WORK INSTRUCTION:
From the top of the records below down to the line containing "Co2V2O7 (P21/c), relaxed", reproduce every line exactly.
################
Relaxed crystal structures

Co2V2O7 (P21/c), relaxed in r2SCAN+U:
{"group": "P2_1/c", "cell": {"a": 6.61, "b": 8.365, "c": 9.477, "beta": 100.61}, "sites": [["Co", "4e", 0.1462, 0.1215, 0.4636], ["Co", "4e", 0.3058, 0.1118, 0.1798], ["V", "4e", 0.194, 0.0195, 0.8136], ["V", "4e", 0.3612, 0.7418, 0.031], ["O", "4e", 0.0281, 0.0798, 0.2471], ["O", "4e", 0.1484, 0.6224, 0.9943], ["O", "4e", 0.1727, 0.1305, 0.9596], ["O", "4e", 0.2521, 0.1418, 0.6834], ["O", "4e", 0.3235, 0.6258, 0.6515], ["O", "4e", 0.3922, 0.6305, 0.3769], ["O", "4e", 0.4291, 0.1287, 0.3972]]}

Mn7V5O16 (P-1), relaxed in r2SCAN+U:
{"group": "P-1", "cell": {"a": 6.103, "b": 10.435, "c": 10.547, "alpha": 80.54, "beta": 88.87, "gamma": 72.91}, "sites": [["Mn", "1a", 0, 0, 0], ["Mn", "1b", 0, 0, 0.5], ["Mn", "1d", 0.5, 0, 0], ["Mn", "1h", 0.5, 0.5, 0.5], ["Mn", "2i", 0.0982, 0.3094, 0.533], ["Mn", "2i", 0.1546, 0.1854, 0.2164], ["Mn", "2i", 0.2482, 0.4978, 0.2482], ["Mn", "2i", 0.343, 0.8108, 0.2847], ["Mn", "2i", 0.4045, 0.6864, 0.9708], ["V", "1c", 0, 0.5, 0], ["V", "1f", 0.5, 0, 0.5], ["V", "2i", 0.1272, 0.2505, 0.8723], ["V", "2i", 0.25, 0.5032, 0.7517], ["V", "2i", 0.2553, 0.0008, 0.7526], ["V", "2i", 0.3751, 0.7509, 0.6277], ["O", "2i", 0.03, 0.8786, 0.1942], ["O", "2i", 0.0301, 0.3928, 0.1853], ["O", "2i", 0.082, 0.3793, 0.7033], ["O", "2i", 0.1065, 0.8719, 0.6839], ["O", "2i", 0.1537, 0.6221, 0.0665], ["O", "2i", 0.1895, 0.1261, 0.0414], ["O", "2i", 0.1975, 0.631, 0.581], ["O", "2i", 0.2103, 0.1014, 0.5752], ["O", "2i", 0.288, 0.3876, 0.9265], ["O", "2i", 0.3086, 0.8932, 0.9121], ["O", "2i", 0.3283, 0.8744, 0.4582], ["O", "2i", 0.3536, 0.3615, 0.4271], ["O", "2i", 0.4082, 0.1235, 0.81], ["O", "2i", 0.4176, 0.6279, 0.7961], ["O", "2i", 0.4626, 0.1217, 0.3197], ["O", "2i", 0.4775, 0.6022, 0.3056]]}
################
OUTPUT BELOW:
Relaxed crystal structures

Co2V2O7 (P21/c), relaxed in r2SCAN+U:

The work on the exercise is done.